* [Task statement]: Find and copy each line of the data that includes "exchange".

*** Provided records ***

Task: estimate the HSE (33% exact exchange) defect energies in mass action result for GaAs with 40% GaP, doped with 10^16.87 cm⁻³ Be, grown at 770 °C with anion share 0.5.
Answer: log10 of the hole concentration in cm⁻³ 16.85

Task: estimate the VASP (PBEsol) result for WS2, doped with 10^18 cm⁻³ As, grown at 900 °C with anion share 0.1.
Answer: log10 of the hole concentration in cm⁻³ 17.55 and chemical potential excess over saturation -0.549 eV

Q: What does our DFT code (r2SCAN) give for Na-doped SnS (10^18.56 cm⁻³) grown at 300 °C with an anion share of 1?
A: The log10 of the hole concentration in cm⁻³ is 19.46 and the chemical potential excess over saturation is -0.287 eV.

Q: What does VASP (PBEsol) give for SnSe, doped with 10^20.2 cm⁻³ Tl, grown at 500 °C with anion share 1 and 10^0 bar of hydrogen?
A: The log10 of the hole concentration in cm⁻³ is 20.29, the thermal ionisation energy of the acceptor is 0.00121 eV, the log10 of the compensating charge density in cm⁻³ is 14.63 and the chemical potential excess over saturation is -0.353 eV.

Q: What does VASP (PBEsol with hybrid band edges) give for GaAs incorporating 50% GaP and 10^17.45 zinc atoms per cm³, grown at 800 °C with anion share 0.45 under a hydrogen pressure of 10^−1 bar and subsequently heat-treated at 550 °C?
A: The log10 of the hole concentration in cm⁻³ is 17.40, the log10 of the solid solubility limit in atoms/cm³ is 19.59 and the chemical potential excess over saturation is -0.875 eV.

Task: estimate the VASP (PBEsol) result for As-doped ZnTe (10^19.86 cm⁻³) grown at 1000 °C with an anion share of 0.32.
Answer: log10 of the hole concentration in cm⁻³ 19.86, log10 of the compensating charge density in cm⁻³ 15.15, log10 of the solid solubility limit in atoms/cm³ 20.42 and chemical potential excess over saturation -0.326 eV

Task: estimate the VASP (PBEsol) result for CdTe, doped with 10^18 cm⁻³ Na, grown at 600 °C with anion share 1.
Answer: log10 of the hole concentration in cm⁻³ 17.86

Q: What does VASP (PBEsol with hybrid band edges) give for Nb-doped MoSe2 (10^19.8 cm⁻³) grown at 1100 °C with an anion share of 0.65?
A: The log10 of the hole concentration in cm⁻³ is 18.83, the thermal ionisation energy of the acceptor is 0.147 eV, the log10 of the solid solubility limit in atoms/cm³ is 20.77 and the chemical potential excess over saturation is -0.672 eV.

Q: What does HSE06 defect energies in mass action give for 4H-SiC, doped with 10^20.3 cm⁻³ Al, grown at 2100 °C with anion share 1?
A: The log10 of the hole concentration in cm⁻³ is 19.37 and the chemical potential excess over saturation is 0.0955 eV.

Q: What does VASP (PBEsol) give for GaAs, doped with 10^17.3 cm⁻³ Mg, grown at 1000 °C with anion share 0.37 and 10^−4 bar of hydrogen, annealed at 600 °C?
A: The log10 of the hole concentration in cm⁻³ is 17.38, the log10 of the compensating charge density in cm⁻³ is 14.24 and the chemical potential excess over saturation is -0.912 eV.

Task: estimate the VASP (PBEsol) result for CuInSe2 with Zn impurities at 10^20.3 cm⁻³, obtained under growth conditions of T = 950 °C, anion share 0.8 and Cu share 0.8.
Answer: log10 of the hole concentration in cm⁻³ 20.81, thermal ionisation energy of the acceptor 0.0386 eV and chemical potential excess over saturation -0.302 eV

Q: What does HSE (33% exact exchange) defect energies in mass action give for GaSb grown in a hydrogen ambient (10^−1 bar, 400 °C, anion share 0.6) with Zn at a doping level of 10^18.83 cm⁻³ and given a post-growth anneal at 400 °C?
A: The log10 of the hole concentration in cm⁻³ is 18.83 and the chemical potential excess over saturation is -0.522 eV.

Q: What does HSE (33% exact exchange) defect energies in mass action give for GaAs co-doped with 10^19 cm⁻³ Be and 10^20.7 cm⁻³ Sb and grown at 1000 °C with an anion share of 0.58?
A: The log10 of the hole concentration in cm⁻³ is 19.00, the log10 of the compensating charge density in cm⁻³ is 16.46, the log10 of the solid solubility limit in atoms/cm³ is 20.36 and the chemical potential excess over saturation is -0.248 eV.

Q: What does HSE06 defect energies in mass action give for MoS2, doped with 10^18 cm⁻³ P, grown at 635 °C with anion share 0.65?
A: The log10 of the hole concentration in cm⁻³ is 16.81, the log10 of the solid solubility limit in atoms/cm³ is 17.07 and the chemical potential excess over saturation is 0.299 eV.

Q: What does HSE06 defect energies in mass-action equilibrium give for Cd-doped GaSe (10^17.7 cm⁻³) grown at 900 °C with an anion share of 1?
A: The log10 of the hole concentration in cm⁻³ is 16.21 and the log10 of the compensating charge density in cm⁻³ is 15.26.

Q: What does VASP (PBEsol with hybrid band edges) give for AlSb–AlAs alloy (33% AlAs) doped with Zn to 10^18.2 cm⁻³ and grown at 750 °C at anion share 0.5?
A: The log10 of the hole concentration in cm⁻³ is 17.99, the thermal ionisation energy of the acceptor is 0.0537 eV and the chemical potential excess over saturation is -0.449 eV.

Task: estimate the VASP (PBEsol with hybrid band edges) result for ZnSe–ZnTe alloy (50% ZnTe) doped with P to 10^18 cm⁻³ and grown at 600 °C at anion share 0.5.
Answer: log10 of the hole concentration in cm⁻³ 17.30, log10 of the compensating charge density in cm⁻³ 16.58, log10 of the solid solubility limit in atoms/cm³ 16.76 and chemical potential excess over saturation 0.410 eV

Task: estimate the VASP (PBEsol with hybrid band edges) result for Na-doped SnSe (10^20.15 cm⁻³) grown at 330 °C with an anion share of 1.
Answer: log10 of the hole concentration in cm⁻³ 20.15, log10 of the compensating charge density in cm⁻³ 16.71, log10 of the solid solubility limit in atoms/cm³ 19.54 and chemical potential excess over saturation 0.188 eV

Q: What does VASP (PBEsol) give for GaSb with 20% GaAs, doped with 10^15.3 cm⁻³ Ge, grown at 550 °C with anion share 0.42?
A: The log10 of the hole concentration in cm⁻³ is 18.58, the thermal ionisation energy of the acceptor is 0.0139 eV, the log10 of the compensating charge density in cm⁻³ is 12.42 and the chemical potential excess over saturation is -1.13 eV.

Q: What does VASP (PBEsol with hybrid band edges) give for Zn-doped GaP (10^17.24 cm⁻³) grown at 650 °C with an anion share of 0.5?
A: The log10 of the hole concentration in cm⁻³ is 17.20, the log10 of the compensating charge density in cm⁻³ is 13.5 and the chemical potential excess over saturation is -0.537 eV.

Task: estimate the VASP (PBEsol with hybrid band edges) result for GaAs grown in a hydrogen ambient (10^−1.5 bar, 1000 °C, anion share 0) with Be at a doping level of 10^17.4 cm⁻³ and given a post-growth anneal at 375 °C.
Answer: log10 of the hole concentration in cm⁻³ 17.42, log10 of the compensating charge density in cm⁻³ 14.27, log10 of the solid solubility limit in atoms/cm³ 19.70 and chemical potential excess over saturation -1.04 eV

Q: What does VASP (PBEsol) give for P-doped ZnTe (10^18.82 cm⁻³) grown at 1000 °C with an anion share of 1?
A: The log10 of the hole concentration in cm⁻³ is 19.54, the thermal ionisation energy of the acceptor is 0.0447 eV, the log10 of the compensating charge density in cm⁻³ is 15.13 and the chemical potential excess over saturation is -0.241 eV.

Q: What does our DFT code (r2SCAN) give for CdTe co-doped with 10^19.5 cm⁻³ Cu and 10^19 cm⁻³ S and grown at 800 °C with an anion share of 1?
A: The log10 of the hole concentration in cm⁻³ is 18.85, the log10 of the compensating charge density in cm⁻³ is 15.52 and the chemical potential excess over saturation is -0.420 eV.

Q: What does VASP (PBEsol with hybrid band edges) give for GaAs, doped with 10^18.8 cm⁻³ Zn, grown at 475 °C with anion share 0.7 and 10^−1 bar of hydrogen, annealed at 475 °C?
A: The log10 of the hole concentration in cm⁻³ is 18.80, the thermal ionisation energy of the acceptor is 0.0223 eV and the chemical potential excess over saturation is -0.180 eV.

Task: estimate the VASP (PBEsol) result for 4H-SiC, doped with 10^16.7 cm⁻³ Al and 10^20 cm⁻³ Sn, grown at 1900 °C with anion share 1 and 10^−1 bar of hydrogen (remark: hydrogen from H2 or its compound with the anion, whichever gives it the lower chemical potential).
Answer: log10 of the hole concentration in cm⁻³ 16.51, log10 of the compensating charge density in cm⁻³ 13.93 and chemical potential excess over saturation 1.26 eV

Q: What does VASP (PBEsol with hybrid band edges) give for Si, doped with 10^16 cm⁻³ Al and 10^18.1 cm⁻³ C, grown at 850 °C with 10^−3.5 bar of hydrogen?
A: The log10 of the hole concentration in cm⁻³ is 16.00, the thermal ionisation energy of the acceptor is 0.0327 eV, the log10 of the solid solubility limit in atoms/cm³ is 18.76 and the chemical potential excess over saturation is 0.935 eV.

Task: estimate the VASP (PBEsol with hybrid band edges) result for InAs incorporating 47% GaAs and 10^18.5 zinc atoms per cm³, grown at 600 °C with anion share 0.6 under a hydrogen pressure of 10^−1 bar and subsequently heat-treated at 400 °C.
Answer: log10 of the hole concentration in cm⁻³ 18.50, log10 of the compensating charge density in cm⁻³ 15.01 and chemical potential excess over saturation -0.372 eV

Q: What does our DFT code (r2SCAN) give for nitrogen-doped ZnSe with a dopant concentration of 10^17.25 cm⁻³, grown at 600 °C with anion share 0 and a hydrogen partial pressure of 10^0 bar?
A: The log10 of the hole concentration in cm⁻³ is 16.30, the log10 of the solid solubility limit in atoms/cm³ is 19.48 and the chemical potential excess over saturation is -0.394 eV.

Q: What does VASP (PBEsol with hybrid band edges) give for gallium-doped silicon with a dopant concentration of 10^20.15 cm⁻³, grown at 520 °C under a hydrogen partial pressure of 10^−1 bar and subsequently annealed at 300 °C?
A: The log10 of the hole concentration in cm⁻³ is 20.09, the thermal ionisation energy of the acceptor is 0.0431 eV, the log10 of the compensating charge density in cm⁻³ is 18.76 and the chemical potential excess over saturation is 0.638 eV.

Q: What does VASP (PBEsol with hybrid band edges) give for GaSb with 15% GaAs, doped with 10^20.28 cm⁻³ Zn, grown at 700 °C with anion share 0.85 and 10^−0.5 bar of hydrogen, annealed at 550 °C?
A: The log10 of the hole concentration in cm⁻³ is 20.28, the log10 of the compensating charge density in cm⁻³ is 18.22, the log10 of the solid solubility limit in atoms/cm³ is 20.41 and the chemical potential excess over saturation is -0.0801 eV.

Task: estimate the DFT code (r2SCAN) result for ZnSe–ZnTe alloy (50% ZnTe) doped with As to 10^16.15 cm⁻³ and grown at 550 °C at anion share 0.5.
Answer: log10 of the hole concentration in cm⁻³ 16.03 and chemical potential excess over saturation -0.589 eV

Q: What does VASP (PBEsol) give for C-doped GaAs–20% GaP (doping level 10^19.2 cm⁻³) annealed at 375 °C after growth at 1000 °C in 10^−1.5 bar of hydrogen at anion share 0.8?
A: The log10 of the hole concentration in cm⁻³ is 19.18, the thermal ionisation energy of the acceptor is 0.0240 eV and the chemical potential excess over saturation is 1.43 eV.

***

* [Written solution]:
Task: estimate the HSE (33% exact exchange) defect energies in mass action result for GaAs with 40% GaP, doped with 10^16.87 cm⁻³ Be, grown at 770 °C with anion share 0.5.
Q: What does HSE (33% exact exchange) defect energies in mass action give for GaSb grown in a hydrogen ambient (10^−1 bar, 400 °C, anion share 0.6) with Zn at a doping level of 10^18.83 cm⁻³ and given a post-growth anneal at 400 °C?
Q: What does HSE (33% exact exchange) defect energies in mass action give for GaAs co-doped with 10^19 cm⁻³ Be and 10^20.7 cm⁻³ Sb and grown at 1000 °C with an anion share of 0.58?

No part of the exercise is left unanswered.